:: Exercise directions ::
Check each line of the records below and collect those that include the word "unsure".

(Stored data)

Formula & Case & Functional & Remark & Dissociation energy at 0 K [eV] \\
\hline
the gas-phase dissociation SiOClBr⁻ → SiOBr⁻ + Cl & - & ωB97M-V//ωB97X-D3(BJ) & not checked against measurements & 2.80 \\
gas-phase dissociation InMe2(NEt2)⁻ → InMe(NEt2) + CH3⁻ & - & ωB97M-V//ωB97X-D3(BJ) & not checked against measurements & 3.02 \\
the gas-phase dissociation (CF3)2C=CH2⁻ → CF3C(CF2)CH2⁻ + F & parent molecule: hexafluoroisobutene & ωB97M-V//ωB97X-D3(BJ) & not checked against measurements & 4.08 \\
gas-phase dissociation HfBr(NMe2)⁺ → Hf(NMe2) + Br⁺ & - & ωB97M-V//ωB97X-D3(BJ) & not checked against measurements; includes a large, rough spin-orbit shift & 9.55 \\
cleavage of free C$_{2}$H$_{4}$⁺ into C$_{2}$H$_{3}$ and H with the charge retained on the H fragment & parent molecule: ethylene & ωB97M-V//ωB97X-D3(BJ) & not checked against measurements & 7.92 \\
the gas-phase dissociation MoO2H2⁺ (rearranged) → MoO2H⁺ (rearranged) + H & - & ωB97M-V//ωB97X-D3(BJ) & not checked against measurements; unsure, as CCSD(T) disagrees & 2.32 \\
gas-phase dissociation FeCpH⁻ → FeH + Cp⁻ & - & ωB97M-V//ωB97X-D3(BJ) & not checked against measurements; unsure, as CCSD(T) disagrees & 2.60 \\
the gas-phase dissociation Ru(EtCp)(CO)2⁻ → Ru(CO)2⁻ + EtCp & - & ωB97M-V//ωB97X-D3(BJ) & not checked against measurements & 4.69 \\
gas-phase F-loss channel [PFCl$_{2}$]⁺ → [PCl$_{2}$]⁺ + F & - & ωB97M-V//ωB97X-D3(BJ) & not checked against measurements & 3.38 \\
gas-phase dissociation WO2(OiPr)2⁻ → WO2(OiPr) + OiPr⁻ & - & ωB97M-V//ωB97X-D3(BJ) & not checked against measurements & 3.94 \\
anion dissociation (CH$_{2}$NH$_{2}$⁻ → NH$_{2}$CH + H⁻, gas phase) & parent molecule: aminomethyl radical & ωB97M-V//ωB97X-D3(BJ) & not checked against measurements; the ion is at best metastable & 1.76 \\
gas-phase dissociation InBr3(NHMe2)⁺ (in loosely held pieces) → InBr3 + HNMe2⁺ & - & ωB97M-V//ωB97X-D3(BJ) & not checked against measurements & 0.53 \\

Simulation summary

r2SCAN+DMFT at 600 K with a fixed double counting, paramagnetic, with an assumed rate for phonons gives Mn4FeS5 in P4/nmm (double counting: fixed, bands: r2scan, kelvin: 600) a dc resistivity ρ at T = 600 K (DMFT) of 798 micro-ohm cm and a paramagnetic DMFT Seebeck coefficient at 600 K of 57 μV/K. r2SCAN+DMFT at 600 K with a fixed double counting, paramagnetic, with an assumed rate for phonons gives CoPd2Ag in P-6m2 (double counting: fixed, bands: r2scan, kelvin: 600) a dc resistivity ρ at T = 600 K (DMFT) of 65 micro-ohm cm and a Seebeck coefficient S at T = 600 K from dynamical mean-field theory of -23 μV/K. r2SCAN+DMFT at 600 K with a fixed double counting, paramagnetic, with an assumed rate for phonons gives GaMn2SrAs3 in R3m (double counting: fixed, bands: r2scan, kelvin: 600) (remark: with mostly assumed scattering) a dc resistivity ρ at T = 600 K (DMFT) of 968 micro-ohm cm and a paramagnetic DMFT Seebeck coefficient at 600 K of -23 μV/K. r2SCAN+DMFT at 600 K with a fixed double counting, paramagnetic, with an assumed rate for phonons gives NiCo3 in Pm-3m (double counting: fixed, bands: r2scan, kelvin: 600) a dc resistivity ρ at T = 600 K (DMFT) of 28 micro-ohm cm. r2SCAN+DMFT at 600 K with a fixed double counting, paramagnetic, with an assumed rate for phonons predicts that Fe3Co2NiSi2 in P-4m2 (double counting: fixed, bands: r2scan, kelvin: 600) has a dc resistivity ρ at T = 600 K (DMFT) of 161 micro-ohm cm and a Seebeck coefficient S at T = 600 K from dynamical mean-field theory of -30 μV/K. r2SCAN+DMFT at 600 K with a fixed double counting, paramagnetic, with an assumed rate for phonons predicts that Fe6Ti6H in P4/mmm (double counting: fixed, bands: r2scan, kelvin: 600) (remark: with mostly assumed scattering) has a dc resistivity ρ at T = 600 K (DMFT) of 79 micro-ohm cm and a Seebeck coefficient S at T = 600 K from dynamical mean-field theory of 14 μV/K. r2SCAN+DMFT at 600 K with a fixed double counting, paramagnetic, with an assumed rate for phonons predicts that SnFe8 in R-3 (double counting: fixed, bands: r2scan, kelvin: 600) has a dc resistivity ρ at T = 600 K (DMFT) of 119 micro-ohm cm and a Seebeck coefficient S at T = 600 K from dynamical mean-field theory of -2 μV/K. r2SCAN+DMFT at 600 K, paramagnetic, with an assumed rate for phonons predicts that rutile CrO2 in P42/mnm (double counting: following, bands: r2scan, kelvin: 600) has a dc resistivity ρ at T = 600 K (DMFT) of 542 micro-ohm cm and a Seebeck coefficient S at T = 600 K from dynamical mean-field theory of 11 μV/K. r2SCAN+DMFT at 600 K with a fixed double counting, paramagnetic, with an assumed rate for phonons gives NiCo3Hf2 in R-3m (double counting: fixed, bands: r2scan, kelvin: 600) (remark: with mostly assumed scattering) a dc resistivity ρ at T = 600 K (DMFT) of 52 micro-ohm cm and a Seebeck coefficient S at T = 600 K from dynamical mean-field theory of -25 μV/K. r2SCAN+DMFT at 600 K, paramagnetic, with an assumed rate for phonons gives La2FeN2 in I4/mmm (double counting: following, bands: r2scan, kelvin: 600) a dc resistivity ρ at T = 600 K (DMFT) of 136 micro-ohm cm and a Seebeck coefficient S at T = 600 K from dynamical mean-field theory of 8 μV/K. r2SCAN+DMFT at 600 K, paramagnetic, with an assumed rate for phonons gives Ni3CuO6 in Cmmm a dc resistivity ρ at T = 600 K (DMFT) of 231 micro-ohm cm. r2SCAN+DMFT at 600 K with a fixed double counting, paramagnetic, with an assumed rate for phonons gives Fe3Mg2Si3N8 in P1 (double counting: fixed, bands: r2scan, kelvin: 600) a dc resistivity ρ at T = 600 K (DMFT) of 2770 micro-ohm cm and a paramagnetic DMFT Seebeck coefficient at 600 K of -20 μV/K. r2SCAN+DMFT at 600 K with a fixed double counting, paramagnetic, with an assumed rate for phonons gives Mn2Fe2AsSe2 in P21/m (double counting: fixed, bands: r2scan, kelvin: 600) a dc resistivity ρ at T = 600 K (DMFT) of 519 micro-ohm cm and a paramagnetic DMFT Seebeck coefficient at 600 K of -25 μV/K. PBEsol+DMFT at 600 K, paramagnetic, with an assumed rate for phonons predicts that Fe5O8 in R-3m (double counting: following, bands: pbesol, kelvin: 600) has a dc resistivity ρ at T = 600 K (DMFT) of 706 micro-ohm cm and a Seebeck coefficient S at T = 600 K from dynamical mean-field theory of 26 μV/K. r2SCAN+DMFT at 600 K with a fixed double counting, paramagnetic, with an assumed rate for phonons predicts that KMn4GeAs2 in P4/mmm (double counting: fixed, bands: r2scan, kelvin: 600) has a dc resistivity ρ at T = 600 K (DMFT) of 512 micro-ohm cm and a paramagnetic DMFT Seebeck coefficient at 600 K of 4 μV/K. r2SCAN+DMFT at 600 K with a fixed double counting, paramagnetic, with an assumed rate for phonons gives Sn3Mn8Ca4Na4Sb5 in P4mm (double counting: fixed, bands: r2scan, kelvin: 600) a dc resistivity ρ at T = 600 K (DMFT) of 1371 micro-ohm cm and a paramagnetic DMFT Seebeck coefficient at 600 K of -30 μV/K. r2SCAN+DMFT at 600 K with a fixed double counting, paramagnetic, with an assumed rate for phonons predicts that Ni8FeMgHo6Sb8 in F-43m (double counting: fixed, bands: r2scan, kelvin: 600) has a dc resistivity ρ at T = 600 K (DMFT) of 415 micro-ohm cm and a Seebeck coefficient S at T = 600 K from dynamical mean-field theory of 42 μV/K. r2SCAN+DMFT at 600 K with a fixed double counting, paramagnetic, with an assumed rate for phonons predicts that GaMn4S5 in I4/m (double counting: fixed, bands: r2scan, kelvin: 600) has a dc resistivity ρ at T = 600 K (DMFT) of 404 micro-ohm cm and a paramagnetic DMFT Seebeck coefficient at 600 K of -2 μV/K. r2SCAN+DMFT at 600 K with a fixed double counting, paramagnetic, with an assumed rate for phonons predicts that Fe2Mn5H13 in R3m (double counting: fixed, bands: r2scan, kelvin: 600) has a dc resistivity ρ at T = 600 K (DMFT) of 815 micro-ohm cm and a paramagnetic DMFT Seebeck coefficient at 600 K of -107 μV/K. r2SCAN+DMFT at 600 K, paramagnetic, with an assumed rate for phonons gives 4H-RuBaO3 in P63/mmc (double counting: following, bands: r2scan, kelvin: 600) a dc resistivity ρ at T = 600 K (DMFT) of 272 micro-ohm cm. r2SCAN+DMFT at 600 K, paramagnetic, with an assumed rate for phonons predicts that Ni15O16 in P-1 (double counting: following, bands: r2scan, kelvin: 600) has a dc resistivity ρ at T = 600 K (DMFT) of 449 micro-ohm cm and a Seebeck coefficient S at T = 600 K from dynamical mean-field theory of 72 μV/K. r2SCAN+DMFT at 600 K with a fixed double counting, paramagnetic, with an assumed rate for phonons gives Fe10Ta7HfSb8 in R3m (double counting: fixed, bands: r2scan, kelvin: 600) a dc resistivity ρ at T = 600 K (DMFT) of 1955 micro-ohm cm. r2SCAN+DMFT at 600 K, paramagnetic, with an assumed rate for phonons gives ReNbCrBa2KO9 in P63mc (remark: with mostly assumed scattering) a dc resistivity ρ at T = 600 K (DMFT) of 381 micro-ohm cm and a Seebeck coefficient S at T = 600 K from dynamical mean-field theory of -26 μV/K. r2SCAN+DMFT at 600 K with a fixed double counting, paramagnetic, with an assumed rate for phonons gives Fe2GeN3 in Cmc21 (double counting: fixed, bands: r2scan, kelvin: 600) a dc resistivity ρ at T = 600 K (DMFT) of 210 micro-ohm cm.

:: Response to the task ::
the gas-phase dissociation MoO2H2⁺ (rearranged) → MoO2H⁺ (rearranged) + H & - & ωB97M-V//ωB97X-D3(BJ) & not checked against measurements; unsure, as CCSD(T) disagrees & 2.32 \\
gas-phase dissociation FeCpH⁻ → FeH + Cp⁻ & - & ωB97M-V//ωB97X-D3(BJ) & not checked against measurements; unsure, as CCSD(T) disagrees & 2.60 \\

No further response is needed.